Your answer should be the lines of the material that include the word "differ".

---

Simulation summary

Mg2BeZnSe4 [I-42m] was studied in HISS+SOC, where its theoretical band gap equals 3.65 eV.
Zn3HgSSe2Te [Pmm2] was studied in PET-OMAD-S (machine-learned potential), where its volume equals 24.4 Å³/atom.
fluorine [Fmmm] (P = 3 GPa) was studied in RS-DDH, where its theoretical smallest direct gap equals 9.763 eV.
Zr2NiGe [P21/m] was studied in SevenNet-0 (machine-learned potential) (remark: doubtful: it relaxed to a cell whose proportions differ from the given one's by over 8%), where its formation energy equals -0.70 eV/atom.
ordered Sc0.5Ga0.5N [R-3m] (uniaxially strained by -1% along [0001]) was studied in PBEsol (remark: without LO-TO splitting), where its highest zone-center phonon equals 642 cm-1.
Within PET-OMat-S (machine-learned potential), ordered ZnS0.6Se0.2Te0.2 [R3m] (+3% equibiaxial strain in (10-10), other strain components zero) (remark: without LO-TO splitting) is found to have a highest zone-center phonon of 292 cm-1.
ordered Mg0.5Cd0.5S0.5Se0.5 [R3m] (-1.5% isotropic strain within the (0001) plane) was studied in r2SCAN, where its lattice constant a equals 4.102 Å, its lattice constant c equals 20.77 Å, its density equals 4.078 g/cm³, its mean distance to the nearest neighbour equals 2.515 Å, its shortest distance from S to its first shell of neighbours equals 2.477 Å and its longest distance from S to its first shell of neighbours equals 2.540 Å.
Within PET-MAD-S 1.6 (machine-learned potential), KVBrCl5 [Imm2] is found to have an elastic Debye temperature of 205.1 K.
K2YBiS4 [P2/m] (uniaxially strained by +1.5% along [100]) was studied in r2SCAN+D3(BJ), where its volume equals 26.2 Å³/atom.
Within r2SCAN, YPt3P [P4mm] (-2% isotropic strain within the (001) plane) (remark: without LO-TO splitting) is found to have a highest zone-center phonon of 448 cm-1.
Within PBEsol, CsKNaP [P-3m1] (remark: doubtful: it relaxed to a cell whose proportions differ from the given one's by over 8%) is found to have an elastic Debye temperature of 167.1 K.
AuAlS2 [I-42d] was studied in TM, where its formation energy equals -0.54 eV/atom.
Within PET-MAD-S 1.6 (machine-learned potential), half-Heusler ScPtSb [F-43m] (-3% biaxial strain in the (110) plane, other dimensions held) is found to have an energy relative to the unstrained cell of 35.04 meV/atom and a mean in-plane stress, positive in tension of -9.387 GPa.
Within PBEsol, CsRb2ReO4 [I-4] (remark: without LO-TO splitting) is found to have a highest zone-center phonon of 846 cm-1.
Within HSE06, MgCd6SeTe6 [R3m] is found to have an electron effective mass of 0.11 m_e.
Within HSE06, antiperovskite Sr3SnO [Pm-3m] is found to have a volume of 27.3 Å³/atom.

---

▶ [Solution to the problem]
Zr2NiGe [P21/m] was studied in SevenNet-0 (machine-learned potential) (remark: doubtful: it relaxed to a cell whose proportions differ from the given one's by over 8%), where its formation energy equals -0.70 eV/atom.
Within PBEsol, CsKNaP [P-3m1] (remark: doubtful: it relaxed to a cell whose proportions differ from the given one's by over 8%) is found to have an elastic Debye temperature of 167.1 K.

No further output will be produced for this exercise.